### [REQUIREMENT]
Filter the entries beneath this task, copying only the lines that hold the word "Cmmm".

[Saved data entries]
reaction 1/2 [RhCl(CO)2]2(g) → Rh(s) + 1/2 Cl2(g) + 2 CO(g) by RPBE//rev-vdW-DF2 (remark: this method missed its lab check, putting depositions too far uphill) -> ΔE$_{el}$ for the reaction 2.57 eV, reaction free energy ΔG(T = 200 °C, p$_i$ = 1 bar for each gas) 1.13 eV, reaction free energy ΔG(T = 300 °C, p$_i$ = 1 bar for each gas) 0.85 eV, reaction free energy ΔG(T = 400 °C, p$_i$ = 1 bar for each gas) 0.59 eV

2p binding energy caused by the defect at one atom 3.3 Å from its centre of 0.08 eV, a defect-induced initial-state Hf 4f binding-energy shift for one atom 3.4 Å from the defect center (lower-valued of 2 site types at that distance) of -0.23 eV and an initial-state contribution to the defect-induced Hf 4f binding-energy shift ΔE<sub>B</sub> of an individual atom 3.4 Å from the defect center (algebraically higher of 2 distinct shifts at that distance) of -0.08 eV. Within harmonic transition-state theory on rev-vdW-DF2, CF<sub>3</sub>CO* dissociation into CF<sub>3</sub>* and CO* on N-precovered Rh(111) (4.0 N/nm²) (A = 1.01 nm²) (remark: this method missed its lab check on clean surfaces' barriers) is found to have a decadic logarithm of the forward rate coefficient in s⁻¹ at 200 °C of -2.0, a decadic logarithm of the forward rate coefficient in s⁻¹ at 300 °C of 0.8, a decadic logarithm of the forward rate coefficient in s⁻¹ at 400 °C of 2.7 and a log10(k<sub>rev</sub>/s⁻¹) at 300 °C, per site at unit coverages of -7.8. the gas-phase ligand exchange WCl6 + BH3 → WHCl5 + BH2Cl was studied in ωB97X-D3(BJ), where its length of the reacting W–Cl bond in the first reactant equals 2.27 Å, its first-reactant Mayer bond order for the W–Cl bond that undergoes reaction equals 1.17, its q<sub>Hirshfeld</sub>(W) in the first reactant equals 0.57 e, its B–H bond length (reacting bond, second reactant) equals 1.20 Å, its MBO of the reacting B–H bond in reactant 2 equals 0.98 and its Hirshfeld charge on B in the second reactant equals 0.18 e. Within PBE0-D3(BJ), the gas-phase reaction Ta(GeH3)Cl4 → TaCl4 + GeH3 is found to have an initial-state Ta-Ge bond length for the ligand that is lost of 2.676 Å, a Wiberg-Mayer bond order to the leaving group (total) of 0.88, a relaxed bond force constant k<sub>relaxed</sub> for the bond that dissociates of 131 N/m, a q<sub>Bader</sub>(LG), reactant (LG = leaving group) of -0.07 e and a D<sub>e</sub> (frozen fragment geometries) of 223 kJ/mol. Within r2SCAN+rVV10, a short-circuited Ni(111)/Hf<sub>0.5</sub>Zr<sub>0.5</sub>O<sub>2</sub>(111)/Ni(111) capacitor with the film in the ferroelectric Pca2_1 phase (6 cation layers, ordered cation arrangement, fcc nickel pseudomorphic to the film, single ferroelectric domain, abrupt junctions, P relative to centrosymmetric cubic fluorite) (remark: not checked against measurements) is found to have a P<sub>⊥</sub> (E = 0, mid-film structure, vs. cubic fluorite) of 32.8 μC cm⁻², an electric flux density D at mid-thickness of the film of 33.2 μC cm⁻², an out-of-plane lattice strain in the center of the film relative to bulk under the same in-plane strain of 0.0 % and an average out-of-plane polar cation–anion displacement in the bulk of 0.17 Å. Within B2GP-PLYP-D3(BJ)//ωB97X-D3(BJ), the gas-phase dissociative electron attachment e⁻ + Ir(NMe2) → Ir + 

{"formula": "Mg2FeSbO6", "sg": "R3", "xc": "r²SCAN+U", "m_n* parallel to the (001) plane [mₑ]": 6.1, "m_e* along c [mₑ]": 7.2}
{"formula": "rubidium potassium thallium bromide Rb3K2TlBr6", "sg": "C2/m", "xc": "r²SCAN+rVV10", "conduction-band effective mass along b [mₑ]": 0.38, "m_e* along c [mₑ]": 0.71, "conduction-band effective mass along the bc-plane normal [mₑ]": 28}
{"formula": "C8H7Co2O6P", "sg": "Cc", "xc": "r²SCAN+rVV10", "m_e* along c [mₑ]": 18}
{"formula": "Ba2TiO3F", "sg": "P4/nmm", "xc": "r²SCAN+U", "m_n* parallel to the (001) plane [mₑ]": 0.67}
{"formula": "potassium yttrium niobium oxide K2YNb5O15", "sg": "Cmmm", "xc": "r2SCAN meta-GGA", "m_e* along c [mₑ]": 0.36, "electron effective mass along a [mₑ]": 0.55, "conduction-band effective mass along b [mₑ]": 5.6}
{"formula": "rubidium silver titanium chloride RbAgTiCl6", "sg": "P312", "xc": "r²SCAN+rVV10", "m_n* parallel to the (001) plane [mₑ]": 6.3, "m_e* along c [mₑ]": 16}
{"formula": "LaMnPoO6", "sg": "C2/c", "xc": "r²SCAN+U", "conduction-band effective mass along b [mₑ]": 1.2, "m_e* at 25° from a [mₑ]": 1.4, "m_e* (2° from [101]) [mₑ]": 2.1}
{"formula": "Ba3CdTa2O9 (barium cadmium tantalate)", "sg": "P-3m1", "xc": "r2SCAN meta-GGA", "m_n* parallel to the (001) plane [mₑ]": 0.98, "m_e* along c [mₑ]": 3.1}
{"formula": "K7O2I3", "sg": "Cmmm", "xc": "r²SCAN+rVV10", "m_e* along c [mₑ]": 0.31, "electron effective mass along a [mₑ]": 0.42, "conduction-band effective mass along b [mₑ]": 0.44}
{"formula": "KCuF6", "sg": "C2/m", "xc": "r2SCAN meta-GGA", "electron effective mass at 3° from the normal to the bc plane [mₑ]": 2.4, "conduction-band effective mass along b [mₑ]": 2.5, "conduction-band effective mass at 3° from the c axis [mₑ]": 4.5}
{"formula": "cesium terbium sulfide CsTbS2", "sg": "R-3m", "xc": "r²SCAN+rVV10", "m_n* parallel to the (001) plane [mₑ]": 0.44, "m_e* along c [mₑ]": 0.57}
{"formula": "Sr2FeSbO6", "sg": "I4/m", "xc": "r²SCAN+U", "m_n* parallel to the (001) plane [mₑ]": 1.4, "m_e* along c [mₑ]": 3.8}
{"formula": "zinc scandium indium sulfide ZnScInS4", "sg": "Imma", "xc": "r2SCAN meta-GGA", "conduction-band effective mass along b [mₑ]": 0.38, "m_e* along c [mₑ]": 0.62, "electron effective mass along a [mₑ]": 0.71}
{"formula": "LaLuO3", "sg": "Pnma", "xc": "r2SCAN meta-GGA", "electron effective mass along a [mₑ]": 2.2, "conduction-band effective mass along b [mₑ]": 2.3, "m_e* along c [mₑ]": 8.7}
{"formula": "K2Hf(BO3)2", "sg": "R-3m", "xc": "r2SCAN meta-GGA", "m_n* parallel to the (001) plane [mₑ]": 0.83, "m_e* along c [mₑ]": 1.2}
{"formula": "Ca2YAgTe4", "sg": "P2/m", "xc": "r²SCAN+rVV10", "conduction-band effective mass along b [mₑ]": 0.25, "electron effective mass along [101] [mₑ]": 0.29, "electron effective mass along [10−1] [mₑ]": 9.3}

### [TASK OUTPUT]
{"formula": "potassium yttrium niobium oxide K2YNb5O15", "sg": "Cmmm", "xc": "r2SCAN meta-GGA", "m_e* along c [mₑ]": 0.36, "electron effective mass along a [mₑ]": 0.55, "conduction-band effective mass along b [mₑ]": 5.6}
{"formula": "K7O2I3", "sg": "Cmmm", "xc": "r²SCAN+rVV10", "m_e* along c [mₑ]": 0.31, "electron effective mass along a [mₑ]": 0.42, "conduction-band effective mass along b [mₑ]": 0.44}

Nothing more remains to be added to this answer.